▶ [WHAT YOU ARE ASKED TO DO] Filter the data below for the string "doubtful" and copy each matching line.

▶ [RECORDS TO PROCESS]
..............................

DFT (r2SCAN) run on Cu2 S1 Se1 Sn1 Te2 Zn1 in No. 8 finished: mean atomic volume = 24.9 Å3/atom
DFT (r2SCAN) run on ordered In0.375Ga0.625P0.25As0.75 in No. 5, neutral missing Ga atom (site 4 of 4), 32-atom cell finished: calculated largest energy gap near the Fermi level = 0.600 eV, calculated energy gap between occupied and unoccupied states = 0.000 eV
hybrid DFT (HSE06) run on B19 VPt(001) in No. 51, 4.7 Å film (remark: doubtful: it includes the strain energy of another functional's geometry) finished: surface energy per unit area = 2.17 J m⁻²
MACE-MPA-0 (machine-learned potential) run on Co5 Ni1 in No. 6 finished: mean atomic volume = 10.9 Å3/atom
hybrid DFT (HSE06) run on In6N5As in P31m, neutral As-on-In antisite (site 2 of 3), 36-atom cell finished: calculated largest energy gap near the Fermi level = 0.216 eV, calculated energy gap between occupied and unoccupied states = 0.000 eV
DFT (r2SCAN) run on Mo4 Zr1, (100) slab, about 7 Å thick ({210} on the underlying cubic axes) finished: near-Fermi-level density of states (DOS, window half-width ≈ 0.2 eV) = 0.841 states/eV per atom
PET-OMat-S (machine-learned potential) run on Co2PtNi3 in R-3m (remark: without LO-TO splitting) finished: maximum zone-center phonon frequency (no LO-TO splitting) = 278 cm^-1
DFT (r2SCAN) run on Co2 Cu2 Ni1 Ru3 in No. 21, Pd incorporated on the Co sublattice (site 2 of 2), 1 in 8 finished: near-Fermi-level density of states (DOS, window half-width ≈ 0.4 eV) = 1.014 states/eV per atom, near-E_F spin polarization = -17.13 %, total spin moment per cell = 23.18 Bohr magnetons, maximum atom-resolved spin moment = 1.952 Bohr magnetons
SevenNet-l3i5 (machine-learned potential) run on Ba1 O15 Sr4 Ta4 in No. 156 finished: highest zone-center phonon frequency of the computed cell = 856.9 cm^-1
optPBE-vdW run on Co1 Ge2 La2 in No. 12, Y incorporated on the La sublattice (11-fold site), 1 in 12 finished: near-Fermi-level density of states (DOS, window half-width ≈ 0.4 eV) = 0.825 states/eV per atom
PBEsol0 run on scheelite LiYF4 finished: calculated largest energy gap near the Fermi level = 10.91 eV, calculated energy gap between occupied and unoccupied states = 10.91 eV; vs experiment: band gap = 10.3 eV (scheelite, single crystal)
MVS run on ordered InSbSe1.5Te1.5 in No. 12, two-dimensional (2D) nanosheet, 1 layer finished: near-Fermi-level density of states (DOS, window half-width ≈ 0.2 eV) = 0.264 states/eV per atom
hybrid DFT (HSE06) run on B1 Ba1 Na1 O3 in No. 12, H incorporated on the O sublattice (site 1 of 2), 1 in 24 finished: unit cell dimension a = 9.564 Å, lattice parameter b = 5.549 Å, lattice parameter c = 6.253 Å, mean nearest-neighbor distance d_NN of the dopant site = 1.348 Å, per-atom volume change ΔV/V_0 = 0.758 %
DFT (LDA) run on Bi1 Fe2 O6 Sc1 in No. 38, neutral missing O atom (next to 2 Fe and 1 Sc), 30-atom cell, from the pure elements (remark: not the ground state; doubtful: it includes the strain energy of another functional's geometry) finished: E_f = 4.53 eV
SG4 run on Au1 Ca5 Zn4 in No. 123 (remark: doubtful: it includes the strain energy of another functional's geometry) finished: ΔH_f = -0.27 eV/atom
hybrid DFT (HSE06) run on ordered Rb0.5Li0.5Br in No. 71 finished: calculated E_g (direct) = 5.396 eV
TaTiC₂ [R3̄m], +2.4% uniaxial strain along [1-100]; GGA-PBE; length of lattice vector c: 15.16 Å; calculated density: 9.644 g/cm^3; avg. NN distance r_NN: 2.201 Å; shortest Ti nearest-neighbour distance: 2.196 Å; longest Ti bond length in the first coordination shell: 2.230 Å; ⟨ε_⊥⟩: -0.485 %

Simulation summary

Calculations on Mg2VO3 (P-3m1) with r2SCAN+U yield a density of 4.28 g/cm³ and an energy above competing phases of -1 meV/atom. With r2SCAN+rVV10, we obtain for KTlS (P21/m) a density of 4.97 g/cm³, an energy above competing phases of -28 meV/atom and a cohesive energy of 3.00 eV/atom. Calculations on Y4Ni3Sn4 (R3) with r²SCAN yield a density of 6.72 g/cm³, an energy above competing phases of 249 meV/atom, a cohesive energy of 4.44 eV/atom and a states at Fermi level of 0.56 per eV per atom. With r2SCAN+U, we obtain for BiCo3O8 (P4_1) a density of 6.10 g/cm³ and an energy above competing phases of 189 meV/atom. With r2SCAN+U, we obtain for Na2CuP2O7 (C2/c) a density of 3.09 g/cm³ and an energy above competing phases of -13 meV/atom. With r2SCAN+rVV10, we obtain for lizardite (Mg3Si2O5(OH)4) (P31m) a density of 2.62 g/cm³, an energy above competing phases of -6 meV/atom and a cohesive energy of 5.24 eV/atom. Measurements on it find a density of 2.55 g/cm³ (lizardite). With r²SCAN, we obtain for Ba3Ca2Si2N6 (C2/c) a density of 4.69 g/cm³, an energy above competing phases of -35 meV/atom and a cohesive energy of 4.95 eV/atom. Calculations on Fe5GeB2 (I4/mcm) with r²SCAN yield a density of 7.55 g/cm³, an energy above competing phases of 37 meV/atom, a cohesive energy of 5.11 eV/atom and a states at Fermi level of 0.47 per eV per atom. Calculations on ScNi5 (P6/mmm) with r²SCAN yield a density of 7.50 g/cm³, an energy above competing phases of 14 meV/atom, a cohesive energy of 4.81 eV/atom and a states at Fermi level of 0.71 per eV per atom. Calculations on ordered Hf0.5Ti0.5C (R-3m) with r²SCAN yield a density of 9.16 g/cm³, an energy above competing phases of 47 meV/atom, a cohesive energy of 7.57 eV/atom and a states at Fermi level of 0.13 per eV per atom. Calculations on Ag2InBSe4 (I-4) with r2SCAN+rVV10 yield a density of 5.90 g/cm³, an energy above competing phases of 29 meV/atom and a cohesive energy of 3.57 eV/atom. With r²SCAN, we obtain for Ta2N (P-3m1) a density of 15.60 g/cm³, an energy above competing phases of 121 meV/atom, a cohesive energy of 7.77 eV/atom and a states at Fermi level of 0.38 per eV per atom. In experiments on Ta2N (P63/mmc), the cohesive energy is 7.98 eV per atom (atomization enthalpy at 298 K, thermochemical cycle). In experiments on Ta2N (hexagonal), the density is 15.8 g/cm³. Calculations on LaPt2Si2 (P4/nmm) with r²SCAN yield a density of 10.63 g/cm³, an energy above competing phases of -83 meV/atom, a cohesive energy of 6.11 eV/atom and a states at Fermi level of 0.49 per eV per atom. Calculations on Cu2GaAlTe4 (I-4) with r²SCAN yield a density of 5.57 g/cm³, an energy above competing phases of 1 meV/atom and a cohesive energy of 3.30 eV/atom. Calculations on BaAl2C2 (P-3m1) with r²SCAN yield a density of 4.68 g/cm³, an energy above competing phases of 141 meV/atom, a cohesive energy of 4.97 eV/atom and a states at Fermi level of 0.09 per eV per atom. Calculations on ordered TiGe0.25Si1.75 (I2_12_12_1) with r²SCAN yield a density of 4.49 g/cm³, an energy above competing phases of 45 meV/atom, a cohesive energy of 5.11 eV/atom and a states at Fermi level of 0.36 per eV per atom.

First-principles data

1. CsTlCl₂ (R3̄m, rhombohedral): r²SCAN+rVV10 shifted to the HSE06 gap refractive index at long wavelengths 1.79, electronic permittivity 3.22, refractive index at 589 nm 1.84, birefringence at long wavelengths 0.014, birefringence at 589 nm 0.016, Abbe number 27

..............................

▶ [TASK RESPONSE]
hybrid DFT (HSE06) run on B19 VPt(001) in No. 51, 4.7 Å film (remark: doubtful: it includes the strain energy of another functional's geometry) finished: surface energy per unit area = 2.17 J m⁻²
DFT (LDA) run on Bi1 Fe2 O6 Sc1 in No. 38, neutral missing O atom (next to 2 Fe and 1 Sc), 30-atom cell, from the pure elements (remark: not the ground state; doubtful: it includes the strain energy of another functional's geometry) finished: E_f = 4.53 eV
SG4 run on Au1 Ca5 Zn4 in No. 123 (remark: doubtful: it includes the strain energy of another functional's geometry) finished: ΔH_f = -0.27 eV/atom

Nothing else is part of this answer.